== WORK ITEM ==
Take each line of the entries below that contains "orthorhombic" and copy it.
Segment Start: TASK DATA
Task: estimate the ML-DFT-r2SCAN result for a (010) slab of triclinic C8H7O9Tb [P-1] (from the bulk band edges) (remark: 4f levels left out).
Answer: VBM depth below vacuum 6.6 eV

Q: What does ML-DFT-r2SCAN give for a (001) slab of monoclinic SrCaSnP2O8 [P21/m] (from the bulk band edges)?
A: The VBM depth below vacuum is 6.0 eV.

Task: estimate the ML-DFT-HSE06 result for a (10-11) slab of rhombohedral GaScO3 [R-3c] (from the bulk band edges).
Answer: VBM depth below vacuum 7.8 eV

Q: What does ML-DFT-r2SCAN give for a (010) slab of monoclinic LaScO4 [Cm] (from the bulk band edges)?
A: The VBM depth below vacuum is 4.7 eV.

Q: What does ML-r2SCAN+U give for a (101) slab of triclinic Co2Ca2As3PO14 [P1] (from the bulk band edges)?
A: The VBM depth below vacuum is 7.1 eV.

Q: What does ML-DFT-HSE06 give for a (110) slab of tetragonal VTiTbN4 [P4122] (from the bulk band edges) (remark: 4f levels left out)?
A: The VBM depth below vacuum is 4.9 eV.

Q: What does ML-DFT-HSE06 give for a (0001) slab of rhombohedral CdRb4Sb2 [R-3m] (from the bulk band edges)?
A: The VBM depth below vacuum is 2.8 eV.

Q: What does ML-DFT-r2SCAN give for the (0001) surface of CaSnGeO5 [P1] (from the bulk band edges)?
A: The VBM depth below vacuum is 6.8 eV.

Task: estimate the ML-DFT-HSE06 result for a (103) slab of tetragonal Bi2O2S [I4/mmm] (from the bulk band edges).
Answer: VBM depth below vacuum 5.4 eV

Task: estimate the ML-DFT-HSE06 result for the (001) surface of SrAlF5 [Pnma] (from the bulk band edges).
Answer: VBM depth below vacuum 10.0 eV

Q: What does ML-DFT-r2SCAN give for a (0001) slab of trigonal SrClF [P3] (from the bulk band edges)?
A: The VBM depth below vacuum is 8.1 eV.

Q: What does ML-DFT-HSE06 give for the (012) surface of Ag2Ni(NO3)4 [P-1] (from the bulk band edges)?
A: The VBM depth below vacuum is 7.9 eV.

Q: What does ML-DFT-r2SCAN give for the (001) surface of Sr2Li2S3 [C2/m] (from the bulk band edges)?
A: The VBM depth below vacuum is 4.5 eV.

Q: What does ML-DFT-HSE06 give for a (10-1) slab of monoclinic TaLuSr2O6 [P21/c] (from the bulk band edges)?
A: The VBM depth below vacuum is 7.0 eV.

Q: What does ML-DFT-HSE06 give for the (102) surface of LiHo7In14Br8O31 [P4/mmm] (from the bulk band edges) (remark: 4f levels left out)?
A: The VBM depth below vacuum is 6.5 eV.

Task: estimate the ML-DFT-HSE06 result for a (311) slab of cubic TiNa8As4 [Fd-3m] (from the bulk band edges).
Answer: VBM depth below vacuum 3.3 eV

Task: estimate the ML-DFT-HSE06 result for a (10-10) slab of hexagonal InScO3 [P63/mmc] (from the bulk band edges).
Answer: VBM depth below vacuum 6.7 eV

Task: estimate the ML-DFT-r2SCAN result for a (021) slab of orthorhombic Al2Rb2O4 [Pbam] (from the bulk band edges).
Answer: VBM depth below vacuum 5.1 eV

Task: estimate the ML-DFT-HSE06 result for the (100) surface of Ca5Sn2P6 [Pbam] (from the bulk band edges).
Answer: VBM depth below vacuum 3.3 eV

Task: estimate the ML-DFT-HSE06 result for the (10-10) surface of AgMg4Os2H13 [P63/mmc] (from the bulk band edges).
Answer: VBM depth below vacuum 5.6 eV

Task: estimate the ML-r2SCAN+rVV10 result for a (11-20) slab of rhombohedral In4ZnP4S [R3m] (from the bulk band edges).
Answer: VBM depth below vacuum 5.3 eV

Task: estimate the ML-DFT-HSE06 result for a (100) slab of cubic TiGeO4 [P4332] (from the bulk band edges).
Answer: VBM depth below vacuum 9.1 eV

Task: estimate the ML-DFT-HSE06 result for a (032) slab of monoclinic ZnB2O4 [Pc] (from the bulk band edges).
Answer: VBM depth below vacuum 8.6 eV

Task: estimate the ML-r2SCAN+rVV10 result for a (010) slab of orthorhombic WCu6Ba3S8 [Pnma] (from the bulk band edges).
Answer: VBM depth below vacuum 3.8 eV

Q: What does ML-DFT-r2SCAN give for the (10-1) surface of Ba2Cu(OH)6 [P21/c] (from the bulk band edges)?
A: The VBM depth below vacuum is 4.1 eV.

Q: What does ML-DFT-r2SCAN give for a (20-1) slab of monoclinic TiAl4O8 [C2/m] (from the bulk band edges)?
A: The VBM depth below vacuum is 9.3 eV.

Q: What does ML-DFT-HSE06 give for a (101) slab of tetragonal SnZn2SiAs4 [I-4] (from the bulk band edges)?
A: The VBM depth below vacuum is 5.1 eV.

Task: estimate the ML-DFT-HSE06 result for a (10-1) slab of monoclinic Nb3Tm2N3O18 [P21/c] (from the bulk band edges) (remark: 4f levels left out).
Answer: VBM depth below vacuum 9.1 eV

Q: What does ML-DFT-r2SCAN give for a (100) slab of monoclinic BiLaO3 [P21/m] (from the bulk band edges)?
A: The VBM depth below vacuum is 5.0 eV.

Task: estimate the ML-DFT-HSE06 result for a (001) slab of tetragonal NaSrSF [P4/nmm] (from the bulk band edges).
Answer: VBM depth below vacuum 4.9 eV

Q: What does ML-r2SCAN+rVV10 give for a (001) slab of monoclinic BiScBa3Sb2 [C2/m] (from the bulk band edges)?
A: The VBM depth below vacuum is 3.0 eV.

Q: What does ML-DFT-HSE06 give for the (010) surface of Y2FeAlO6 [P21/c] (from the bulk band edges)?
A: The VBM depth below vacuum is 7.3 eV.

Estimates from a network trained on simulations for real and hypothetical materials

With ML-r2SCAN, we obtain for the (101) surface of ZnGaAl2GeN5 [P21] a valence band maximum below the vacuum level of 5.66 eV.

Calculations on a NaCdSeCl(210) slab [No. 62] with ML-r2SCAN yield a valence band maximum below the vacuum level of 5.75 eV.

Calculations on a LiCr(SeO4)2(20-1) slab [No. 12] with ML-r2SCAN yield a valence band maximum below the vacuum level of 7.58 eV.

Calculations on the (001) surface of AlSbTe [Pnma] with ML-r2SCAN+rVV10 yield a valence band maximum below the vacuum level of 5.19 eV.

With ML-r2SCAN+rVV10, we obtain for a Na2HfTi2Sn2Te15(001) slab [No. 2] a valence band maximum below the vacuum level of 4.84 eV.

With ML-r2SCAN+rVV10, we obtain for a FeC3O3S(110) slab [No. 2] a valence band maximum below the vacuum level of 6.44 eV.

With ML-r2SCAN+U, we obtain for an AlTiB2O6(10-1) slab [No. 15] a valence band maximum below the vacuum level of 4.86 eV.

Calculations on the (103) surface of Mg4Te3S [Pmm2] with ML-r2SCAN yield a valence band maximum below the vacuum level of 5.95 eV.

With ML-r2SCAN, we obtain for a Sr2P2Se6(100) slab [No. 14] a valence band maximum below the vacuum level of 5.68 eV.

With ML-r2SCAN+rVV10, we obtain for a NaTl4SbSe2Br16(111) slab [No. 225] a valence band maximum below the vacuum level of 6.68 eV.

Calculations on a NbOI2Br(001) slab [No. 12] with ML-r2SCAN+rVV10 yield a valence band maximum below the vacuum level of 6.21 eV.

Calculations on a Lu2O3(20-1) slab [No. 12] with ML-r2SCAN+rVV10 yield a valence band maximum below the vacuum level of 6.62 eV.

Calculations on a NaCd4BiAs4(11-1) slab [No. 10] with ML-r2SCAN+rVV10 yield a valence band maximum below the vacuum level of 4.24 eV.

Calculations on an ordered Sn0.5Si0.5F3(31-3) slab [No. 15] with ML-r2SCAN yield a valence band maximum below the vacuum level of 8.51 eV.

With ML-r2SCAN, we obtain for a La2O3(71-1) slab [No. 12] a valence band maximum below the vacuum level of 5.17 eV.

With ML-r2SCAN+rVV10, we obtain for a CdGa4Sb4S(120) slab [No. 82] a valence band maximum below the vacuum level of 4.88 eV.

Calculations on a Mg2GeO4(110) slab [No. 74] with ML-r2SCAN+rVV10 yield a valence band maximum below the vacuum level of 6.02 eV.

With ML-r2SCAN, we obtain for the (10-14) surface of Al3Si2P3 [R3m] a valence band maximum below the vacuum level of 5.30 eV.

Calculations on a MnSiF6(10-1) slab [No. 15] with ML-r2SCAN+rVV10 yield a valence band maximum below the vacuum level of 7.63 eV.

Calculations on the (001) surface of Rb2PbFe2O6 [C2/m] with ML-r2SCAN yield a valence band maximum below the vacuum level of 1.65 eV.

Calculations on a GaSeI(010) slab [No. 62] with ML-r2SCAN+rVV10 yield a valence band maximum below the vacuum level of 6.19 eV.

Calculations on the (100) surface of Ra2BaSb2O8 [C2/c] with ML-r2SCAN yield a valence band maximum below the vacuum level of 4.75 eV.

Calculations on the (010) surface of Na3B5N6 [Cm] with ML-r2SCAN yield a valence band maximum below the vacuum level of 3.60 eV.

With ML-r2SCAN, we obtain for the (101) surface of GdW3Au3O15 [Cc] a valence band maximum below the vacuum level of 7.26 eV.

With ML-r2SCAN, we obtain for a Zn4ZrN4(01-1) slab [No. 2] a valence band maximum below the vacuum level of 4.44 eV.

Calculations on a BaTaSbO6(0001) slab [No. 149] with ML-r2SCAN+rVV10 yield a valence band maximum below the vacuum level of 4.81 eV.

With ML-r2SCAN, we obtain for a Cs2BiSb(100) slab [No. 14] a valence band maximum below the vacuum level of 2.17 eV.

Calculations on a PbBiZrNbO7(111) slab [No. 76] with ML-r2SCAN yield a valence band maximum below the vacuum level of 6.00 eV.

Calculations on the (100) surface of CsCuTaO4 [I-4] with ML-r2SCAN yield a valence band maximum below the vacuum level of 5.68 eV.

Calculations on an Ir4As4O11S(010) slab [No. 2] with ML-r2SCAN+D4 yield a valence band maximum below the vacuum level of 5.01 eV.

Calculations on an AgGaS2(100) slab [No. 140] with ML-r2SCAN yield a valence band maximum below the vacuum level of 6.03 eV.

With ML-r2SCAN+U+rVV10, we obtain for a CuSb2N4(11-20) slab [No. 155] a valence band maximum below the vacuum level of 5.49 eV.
Segment End: TASK DATA
== EXPECTED ANSWER ==
Task: estimate the ML-DFT-r2SCAN result for a (021) slab of orthorhombic Al2Rb2O4 [Pbam] (from the bulk band edges).
Task: estimate the ML-r2SCAN+rVV10 result for a (010) slab of orthorhombic WCu6Ba3S8 [Pnma] (from the bulk band edges).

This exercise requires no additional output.